* [GOAL OF THE EXERCISE]: Somewhere below, one line contains "ionization energy: 5.51 eV" and a later line contains "ionization energy: 4.64 eV". Output those two lines and everything between them exactly, and nothing else.

==*==

amorphous SiO2/HfO2 with an oxide layer of 50% W and 50% Zr; ML-r2SCAN (remark: a learned potential made the glass; this method failed a lab check; the HfO2 is largely crystalline); gate threshold voltage shift -0.150 V
(Eu,Li)O$_x$-inserted amorphous SiO$_2$/HfO$_2$ at a cation dose of 3.6×10¹⁴ cm⁻² (50% Eu, 50% Li); ML-r2SCAN (remark: a learned potential made the glass; this method failed a lab check; the HfO2 is largely crystalline); gate threshold voltage shift -0.695 V
amorphous SiO$_2$/HfO$_2$ interface modified by an oxide layer of 75 at.% P and 25 at.% Pr on a cation basis; ML-r2SCAN (remark: a learned potential made the glass; this method failed a lab check; the HfO2 is largely crystalline); gate threshold voltage shift -0.513 V
amorphous SiO$_2$/HfO$_2$ interface modified by an oxide layer of 75 at.% Pm and 25 at.% Pr on a cation basis; ML-r2SCAN (remark: a learned potential made the glass; this method failed a lab check; the HfO2 is largely crystalline); gate threshold voltage shift -0.570 V
amorphous SiO$_2$/HfO$_2$ interface modified by an oxide layer of 75 at.% B and 25 at.% Ge on a cation basis; ML-r2SCAN (remark: a learned potential made the glass; this method failed a lab check; the HfO2 is largely crystalline); gate threshold voltage shift -0.151 V
amorphous SiO$_2$/HfO$_2$ interface modified by an oxide layer of 75 at.% Ca and 25 at.% Sn on a cation basis; ML-r2SCAN (remark: a learned potential made the glass; this method failed a lab check; the HfO2 is largely crystalline); gate threshold voltage shift -0.691 V
(Ac,Sc)O$_x$-inserted amorphous SiO$_2$/HfO$_2$ at a cation dose of 10.9×10¹⁴ cm⁻² (50% Ac, 50% Sc); ML-r2SCAN (remark: a learned potential made the glass; this method failed a lab check; the HfO2 is largely crystalline); gate threshold voltage shift -0.413 V
amorphous SiO$_2$/HfO$_2$ interface modified by an oxide layer of 75 at.% Dy and 25 at.% Tl on a cation basis; ML-r2SCAN (remark: a learned potential made the glass; this method failed a lab check; the HfO2 is largely crystalline); gate threshold voltage shift -0.589 V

R-3c Fe2O3(0001) on Fm-3m Mg2Ge(111) was studied in ML-r2SCAN+rVV10 with HSE06 band edges, where its valence band offset of Fe2O3 with respect to Mg2Ge equals -2.5 eV.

Predictions of a model fitted to DFT for known or invented materials:

ML-r2SCAN+rVV10 run on C16H14AlO8 (No. 15) finished: hydrostatic bulk modulus = 14 GPa
ML-DFT (r2SCAN) run on ZrNbFe2Pt2Al2 (No. 5) finished: hydrostatic bulk modulus = 166 GPa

1. cubic Nb$_3$Pt(110)/rhombohedral Al$_2$O$_3$(01-12): ML-r2SCAN+rVV10 with HSE06 band edges (remark: this method failed a lab check) n-type Schottky barrier height 3.46 eV
2. ML MoSe$_2$ supported on Cd(10-10): ML-r2SCAN+rVV10 with HSE06 band edges (remark: this method failed a lab check) n-type Schottky barrier height 0.55 eV
3. tetragonal barium iron rhodium phosphide (BaFeRhP$_2$) in I-4m2: ML-r2SCAN heat of formation -0.96 eV atom⁻¹
4. monoclinic cesium lanthanum fluoride (CsLaF$_4$) in P2/c, 300 K: ML-r2SCAN+U monoisotopic lattice thermal conductivity 1.72 W m-1 K-1
5. β-Al$_{0.25}$In$_{0.5}$Ga$_{1.25}$O$_3$/β-Al$_{1.25}$In$_{0.25}$Ga$_{0.5}$O$_3$ heterojunction, pseudomorphic on β-AlIn$_{0.25}$Ga$_{0.75}$O$_3$(−201): an ML model of a dielectric-dependent hybrid + spin-orbit coupling (remark: this method failed a lab check) conduction band offset of β-Al$_{1.25}$In$_{0.25}$Ga$_{0.5}$O$_3$ with respect to β-Al$_{0.25}$In$_{0.5}$Ga$_{1.25}$O$_3$ 0.81 eV
6. Cd15GeTe15 in Pc: ML-HSE06 estimated band gap 1.13 eV
7. C2/c Pd5B2(100) on P-3m1 CaMg2Sb2(0001): ML-r2SCAN+rVV10 with HSE06 band edges (remark: this method failed a lab check) n-type Schottky barrier height 0.81 eV
8. Sr3Mg2Bi5O15 in R3m: ML-r2SCAN+rVV10 estimated band gap 0.00 eV
9. a-Lu$_2$O$_3$–InSb interface: ML-r2SCAN with hybrid band edges (remark: a learned potential made the glass; this method failed a lab check) conduction-band offset ΔE$_c$ (Lu$_2$O$_3$ relative to InSb) 2.98 eV
10. Ga4Se3 in Pnnm: ML-r2SCAN+rVV10 isotopically pure average lattice thermal conductivity at 300 K (r2SCAN, BTE) 1.31 W m-1 K-1
11. Rb4ThMo4O16 in C2/c, (11-2) surface: ML-r2SCAN valence band maximum below the vacuum level 6.69 eV
12. Li2Y3Ta3Ti3Co in R-3: ML-r2SCAN shear elastic modulus 29.4 GPa
13. hexagonal U$_2$AsSe in P6$_3$/mmc: ML-r2SCAN shear elastic modulus 43.2 GPa
14. orthorhombic magnesium manganese oxide (Mg$_5$Mn$_2$O$_8$) in Immm: ML-r2SCAN conduction-band effective mass 1.70 mₑ
15. monolayer MoSi2N4 on Al(110): ML-r2SCAN+rVV10 work of separation without relaxation 0.28 J m⁻²
16. rhombohedral bismuth cadmium sulfide (Bi$_7$CdS$_{16}$) in R-3: ML-r2SCAN shear elastic modulus 13.3 GPa
17. orthorhombic yttrium silver selenide (YAgSe$_2$) in P2$_1$2$_1$2$_1$, Pt dopant on an Ag site (PtAg), in the growth regime where the defect forms most readily: ML-r2SCAN with HSE06 band edges (remark: further charges may be stable) energy of defect formation with the Fermi level at the gap centre 1.27 eV
18. tetragonal calcium titanium oxide (Ca$_3$Ti$_2$O$_7$) in I4/mmm: ML-r2SCAN electronic dielectric constant 4.97
19. Pm-3m TiIr3(100) on P21/c HfO2(111): ML-r2SCAN+rVV10 with HSE06 band edges (remark: this method failed a lab check) n-type Schottky barrier height 1.90 eV
20. monoclinic Nb$_6$Ni$_6$S$_{14}$O$_7$ in P2$_1$/c: ML-r2SCAN+U heat of formation -1.34 eV atom⁻¹
21. melt-quenched amorphous B$_{18}$Te$_{82}$: ML-r2SCAN+rVV10 (remark: a learned potential made the glass) modulus of elasticity 20.0 GPa
22. monoclinic cadmium zinc selenide (CdZnSe$_2$) in Cm, Li dopant on a Cd site (LiCd), in the growth regime where the defect forms most readily: ML-r2SCAN+rVV10 with HSE06 band edges (remark: further charges may be stable) energy of defect formation with the Fermi level at the gap centre 0.10 eV
23. triclinic nickel titanium oxide (NiTiO$_3$) in P-1: ML-HSE06 electronic dielectric constant 5.08
24. orthorhombic BaLa$_2$BC$_2$O in Cmcm: ML-r2SCAN incompressibility 82 GPa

## tetragonal Li2Cd3S6(001) surface (space group P-4m2, no. 115)
ML-r2SCAN+rVV10 results
ionization energy: 5.51 eV

## trigonal ScSiSe3(0001) surface (space group P-31m, no. 162)
ML-r2SCAN+rVV10 results
ionization energy: 6.38 eV

## orthorhombic SrPtO3(130) surface (space group Cmcm, no. 63)
ML-r2SCAN results
ionization energy: 3.72 eV

## monoclinic lutetium hafnate (Lu2Hf2O7) (space group C2/m, no. 12), (111) surface plane
ML-r2SCAN results
ionization energy: 6.24 eV

## full-Heusler Na2TlSb(110) surface
ML-r2SCAN+rVV10 results
ionization energy: 3.47 eV

## orthorhombic SnAs2O5(110) surface (space group Cmc21, no. 36)
ML-r2SCAN results
ionization energy: 6.42 eV

## CuAl2PN4 (space group Pmn21), (110) surface
ML-r2SCAN results
ionization energy: 4.64 eV

## monoclinic Hf4Tl4AsP3S20(001) surface (space group P2/m, no. 10)
ML-r2SCAN+rVV10 results
ionization energy: 5.96 eV

## monoclinic Zn3SiGe2Te9(20-1) surface (space group C2/m, no. 12)
ML-r2SCAN+U+rVV10 results
ionization energy: 5.13 eV

## triclinic C20H20MnN6O10(101) surface (space group P-1, no. 2)
ML-r2SCAN+rVV10 results
ionization energy: 4.59 eV

## orthorhombic PbTiC2(100) surface (space group Pna21, no. 33)
ML-r2SCAN results
ionization energy: 4.47 eV

## triclinic Rb2Li2GeO4(001) surface (space group P-1, no. 2)
ML-r2SCAN results
ionization energy: 3.48 eV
# Predictions of a model fitted to DFT for known or invented materials (not calculations)

At the ML-r2SCAN with HSE06's shift level, melt-quenched amorphous silicon boron calcium oxynitride (Si0.71B0.2Ca0.09O0.589N0.814) (remark: a learned potential made the glass; this method failed a lab check) shows an estimated Tauc-plot optical bandgap of 4.91 eV.
At the ML-DFT (r2SCAN) level, K2Pt(IO3)6 in R-3, No. 148 shows a mh* of 8.1 m_0.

{"formula": "rhombohedral Br3IrSe6", "sg": "R-3c", "xc": "ML-r²SCAN+rVV10", "hole mass [m_e]": 1.50}
{"formula": "triclinic Se6SiSn2", "sg": "P-1", "xc": "ML-r²SCAN+rVV10", "estimated band gap [eV]": 1.31}
{"formula": "hexagonal Br3DyN3Na9", "sg": "P63/mmc", "xc": "ML-r2SCAN", "hole mass [m_e]": 8.4}
{"formula": "Sn-terminated 211 MAX-type titanium tin carbide (0001)–ruthenium (0001) interface", "xc": "ML-r²SCAN+rVV10", "remark": "this method failed a lab check", "work of separation [J/m²]": 3.60}
{"formula": "tetragonal Ge2Ni6S5Te5", "sg": "P-421m", "xc": "ML-r2SCAN", "bulk modulus [GPa]": 46.5}
{"formula": "YPt3 on an aluminum antimonide (001) substrate", "xc": "ML-r2SCAN", "interface energy [J/m²]": -0.21}
{"formula": "amorphous Zr63Si27Y6Lu4 oxide", "xc": "ML-r²SCAN+rVV10", "remark": "a learned potential made the glass", "Young's modulus [GPa]": 114}
{"formula": "tetragonal Nb2W3(116) surface", "sg": "I4/mmm", "xc": "ML-r2SCAN", "work function [eV]": 3.98}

Estimates, from a fitted model

For each compound: ML-estimated fundamental band gap [eV]; ML-estimated total thermal conductivity [W m⁻¹ K⁻¹]
Ba₂.₇₆Zn₀.₂₄Er₂P₄S₁₆ (Pbcn, No. 60) 3.3 0.9
KBaLa3B14O27 6.7 3.4
Na8Zn2PFeAs4 0.79 1.6
LiH₄C₃N₃O₄ (P-1, No. 2) 5.2 2.1
Ag2HgGeS4 1.8 0.51
Zn0.08Mg0.92Se 4.1 2.4
Sc₃BiS₆Br₃ 1.7 1.3
Cs₂SnF₂Br₄ 3.2 0.52
Rb₂DyCu₃S₄ 2.1 0.9
Cd₃Ga₂Ge₃O₁₂ 3.8 3.9
Sr(YbSe₂)₂ 1.8 1.4
KBi₂Te₃Cl 0.68 0.52
CaBaZnN₂ 1.8 2.2
Gd₀.₉Eu₀.₁H₃O₃ 5.6 2.7
Na₄HgP₁.₆As₀.₄ 1.4 1.5
Bi₁.₄₂Sb₀.₅₈S₁.₇Se₁.₃ 1.0 0.67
# Values estimated by a neural network for materials that may not exist (not first-principles results)

With ML-r²SCAN with HSE06 band edges, we obtain for interstitial Ba in BaSrSnS3 (space group P3m1) (optimal growth conditions for forming the defect) (remark: further charges may be stable) a formation energy with Fermi level in mid gap of 3.81 eV.

Calculations on N at the O position in calcium gallate (space group Pnma) with an ML model of the study of a defect (r²SCAN, against HSE06's band edges) (remark: further charges may be stable) yield a defect's formation energy in mid-gap, under the growth that favours it of 2.31 eV.

Calculations on a Sr-on-As antisite in SrGa2As2 (space group P-1) (optimal growth conditions for forming the defect) with ML-r²SCAN+rVV10 with HSE06 band edges (remark: further charges may be stable) yield a formation energy with Fermi level in mid gap of 2.95 eV.

Calculations on Sb at the S position in CaY2S4 (space group Pnma) (optimal growth conditions for forming the defect) with ML-r²SCAN with HSE06 band edges (remark: further charges may be stable) yield a formation energy with Fermi level in mid gap of 1.72 eV.

With ML-r²SCAN with HSE06 band edges, we obtain for a Sb-on-Gd antisite in BaGd2Sb2O7 (space group R32) (optimal growth conditions for forming the defect) (remark: further charges may be stable) a formation energy with Fermi level in mid gap of 0.76 eV.

With ML-r²SCAN with HSE06 band edges, we obtain for Sm vacancy in SmAgS2 (space group P43212) (in the growth that favours it most) (remark: further charges may be stable) a formation energy with Fermi level in mid gap of 1.00 eV.

With ML-r²SCAN+rVV10 with HSE06 band edges, we obtain for Zn on Se's site in Mg2Zn3Se5 (space group C2/m) (in the growth that favours it most) (remark: further charges may be stable) a formation energy with Fermi level in mid gap of 2.26 eV.

Calculations on interstitial C in copper germanium sulfide (space group Cc) with an ML model of the study of a defect (r²SCAN, against HSE06's band edges) (remark: further charges may be stable) yield a defect's formation energy in mid-gap, under the growth that favours it of 3.86 eV.

With ML-r²SCAN with HSE06 band edges, we obtain for a S-on-Zn antisite in ordered Cd0.5Zn0.5S (space group Pmn2_1) (optimal growth conditions for forming the defect) (remark: further charges may be stable) a formation energy with Fermi level in mid gap of 1.93 eV.

With an ML model of the study of a defect (r²SCAN, against HSE06's band edges), we obtain for interstitial Mn in ReSbO6 (space group P4/mmm) (remark: further charges may be stable) a defect's formation energy in mid-gap, under the growth that favours it of -1.04 eV.

Calculations on Sc at the Mg position in Mg14HgCdSe16 (space group P4/mmm) with an ML model of the study of a defect (r²SCAN, against HSE06's band edges) (remark: further charges may be stable) yield a defect's formation energy in mid-gap, under the growth that favours it of -0.12 eV.

Calculations on a Zr-on-Te antisite in SrZr2TeO8 (space group Cmmm) (optimal growth conditions for forming the defect) with ML-r²SCAN with HSE06 band edges (remark: further charges may be stable) yield a formation energy with Fermi level in mid gap of 1.97 eV.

Estimates, from a fitted model

# ML-estimated Debye temperature [kelvin]; ML-estimated bulk modulus B [GPa]; ML-estimated total thermal conductivity [W/mK]; ML-estimated highest zone-centre phonon frequency [cm⁻¹]
CeNb6Sn6: 330 120 3.0 279
DySn2.1Sb0.9 (space group Pm-3m): 190 60 17 147
PtZn3: 270 129 58 210
Bi0.43Pb1.57Pd: 160 73 17 147
MgPd0.9Ni0.1Sb: 280 91 49 244
Ta0.4Os0.6: 330 318 18 226
Gd2Ag2Pb: 190 65 14 155
PbTi1.8Nb0.2O10P2: 470 86 1.9 1202
Mg1.78Cu1.22Ti2O8 (space group P2_1/c): 590 150 3.5 771
Nb0.98Mo0.02: 270 174 43 218
Sr8Mn9P6Pd6O14: 300 93 2.3 549
Nb0.03Ti0.97Se2: 230 38.0 3.7 305
Lu2Co11Al4Ir: 370 162 13 362
Ce0.0769Fe0.3955Ni0.0122Ga0.5154: 350 118 6.8 312
CoGa5VNiMnCu: 350 133 15 287
YC: 460 113 16 757
MgSe1.8S0.2: 300 58 2.1 342
NiO2: 470 75 61 653
Cd3Cu6Ga: 270 105 67 239
CPd2Cu: 270 167 22 681
InCo2Te2: 200 44.8 3.9 265
SbRu2S6C6Cl7: 170 11.2 1.6 1292
LaCuSn2: 250 72 19 186
BaNi5: 320 107 26 276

Properties predicted by machine learning for known or invented materials

formula & method & remark & result \\
\hline
a-SiYTaON (21.9 at.% Si, 13.1 at.% Y, 3.5 at.% Ta, 40.6 at.% O and 20.9 at.% N) & ML-r²SCAN & a learned potential made the glass & predicted energy gap including band tails 3.11 eV \\
amorphous scandium silicon oxide (Sc₀.₇₃Si₀.₂₇O₁.₆₃₅) & ML-HSE & a learned potential made the glass & predicted energy gap including band tails 5.38 eV \\
amorphous As89Sr11 oxynitride with 17% N & ML-r²SCAN & a learned potential made the glass & predicted energy gap including band tails 2.65 eV \\
amorphous As42Ge20Te38 & ML-r2SCAN+D3 & a learned potential made the glass & predicted band gap (tail states excluded) 1.08 eV \\
a-Te-As-S (39 at.% As and 14 at.% S, balance Te) & ML-r2SCAN+D3 & a learned potential made the glass & predicted band gap (tail states excluded) 1.12 eV \\
amorphous magnesium silicon tantalum titanium oxide (Mg₀.₆Si₀.₃₁Ta₀.₀₅Ti₀.₀₄O₁.₄₂₅) & ML-r²SCAN & a learned potential made the glass & predicted energy gap including band tails 3.70 eV \\
amorphous strontium silicon aluminum oxide (Sr₀.₄₄Si₀.₃₆Al₀.₂O₁.₄₆) & ML-r²SCAN & a learned potential made the glass & predicted energy gap including band tails 4.18 eV \\
amorphous lanthanum silicon aluminum oxide (La₀.₄₂Si₀.₃₉Al₀.₁₉O₁.₆₉₅) & ML-r²SCAN & a learned potential made the glass & predicted energy gap including band tails 4.47 eV \\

==*==

* [COMPLETED EXERCISE]:
ionization energy: 5.51 eV

## trigonal ScSiSe3(0001) surface (space group P-31m, no. 162)
ML-r2SCAN+rVV10 results
ionization energy: 6.38 eV

## orthorhombic SrPtO3(130) surface (space group Cmcm, no. 63)
ML-r2SCAN results
ionization energy: 3.72 eV

## monoclinic lutetium hafnate (Lu2Hf2O7) (space group C2/m, no. 12), (111) surface plane
ML-r2SCAN results
ionization energy: 6.24 eV

## full-Heusler Na2TlSb(110) surface
ML-r2SCAN+rVV10 results
ionization energy: 3.47 eV

## orthorhombic SnAs2O5(110) surface (space group Cmc21, no. 36)
ML-r2SCAN results
ionization energy: 6.42 eV

## CuAl2PN4 (space group Pmn21), (110) surface
ML-r2SCAN results
ionization energy: 4.64 eV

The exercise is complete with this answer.